▶ **Task brief**
In the records below, pick out all lines containing the word "strain".

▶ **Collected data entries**
..............................

First-principles data

When AlCuTe4Zn2 (space group I-42m, No. 121) is calculated with r2SCAN, the hydrostatic piezoelectric coefficient is 0.0 pC/N, the largest piezoelectric shear coefficient is 1.9 pC/N and the largest coupling of a shear thickness vibration is 0.1 %.
When fresnoite (Ba2O8Si2Ti) is calculated with r²SCAN+U, the hydrostatic piezoelectric coefficient is 5.6 pC/N, the least principal strain coefficient in a field along the polar axis is -1.0 pC/N, the largest piezoelectric shear coefficient is 46.3 pC/N and the largest coupling of a shear thickness vibration is 26.9 %.
We ran r2SCAN on Se4SnZn2 (space group I-42m, No. 121) and found that its hydrostatic piezoelectric coefficient is 0.0 pC/N, its largest piezoelectric shear coefficient is 4.2 pC/N and its largest coupling of a shear thickness vibration is 0.4 %.
When half-Heusler PtSbY is calculated with r2SCAN, the hydrostatic piezoelectric coefficient is 0.0 pC/N, the largest piezoelectric shear coefficient is 6.7 pC/N and the largest coupling of a shear thickness vibration is 1.4 %.
When wurtz-stannite Cu2S4SiZn is calculated with r2SCAN, the hydrostatic piezoelectric coefficient is 0.3 pC/N, the least principal strain coefficient in a field along the polar axis is -1.24 pC/N, the largest piezoelectric shear coefficient is 2.7 pC/N and the largest coupling of a shear thickness vibration is 0.5 %.
We ran r²SCAN+rVV10 on BaO2Zn (space group P3121, No. 152) and found that its hydrostatic piezoelectric coefficient is 0.0 pC/N, its largest piezoelectric shear coefficient is 23.6 pC/N and its largest coupling of a shear thickness vibration is 13.7 %.
We ran r2SCAN on AgAlGeO4 (space group R3c, No. 161) and found that its hydrostatic piezoelectric coefficient is 1.2 pC/N, its least principal strain coefficient in a field along the polar axis is -2.32 pC/N, its largest piezoelectric shear coefficient is 9.1 pC/N and its largest coupling of a shear thickness vibration is 5.4 %.
We ran r2SCAN on GaO9P3 (space group Cc, No. 9) and found that its hydrostatic piezoelectric coefficient is 1.7 pC/N, its largest piezoelectric shear coefficient is 2.3 pC/N and its largest coupling of a shear thickness vibration is 0.4 %.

..............................

▶ **Solution to this task**
When fresnoite (Ba2O8Si2Ti) is calculated with r²SCAN+U, the hydrostatic piezoelectric coefficient is 5.6 pC/N, the least principal strain coefficient in a field along the polar axis is -1.0 pC/N, the largest piezoelectric shear coefficient is 46.3 pC/N and the largest coupling of a shear thickness vibration is 26.9 %.
When wurtz-stannite Cu2S4SiZn is calculated with r2SCAN, the hydrostatic piezoelectric coefficient is 0.3 pC/N, the least principal strain coefficient in a field along the polar axis is -1.24 pC/N, the largest piezoelectric shear coefficient is 2.7 pC/N and the largest coupling of a shear thickness vibration is 0.5 %.
We ran r2SCAN on AgAlGeO4 (space group R3c, No. 161) and found that its hydrostatic piezoelectric coefficient is 1.2 pC/N, its least principal strain coefficient in a field along the polar axis is -2.32 pC/N, its largest piezoelectric shear coefficient is 9.1 pC/N and its largest coupling of a shear thickness vibration is 5.4 %.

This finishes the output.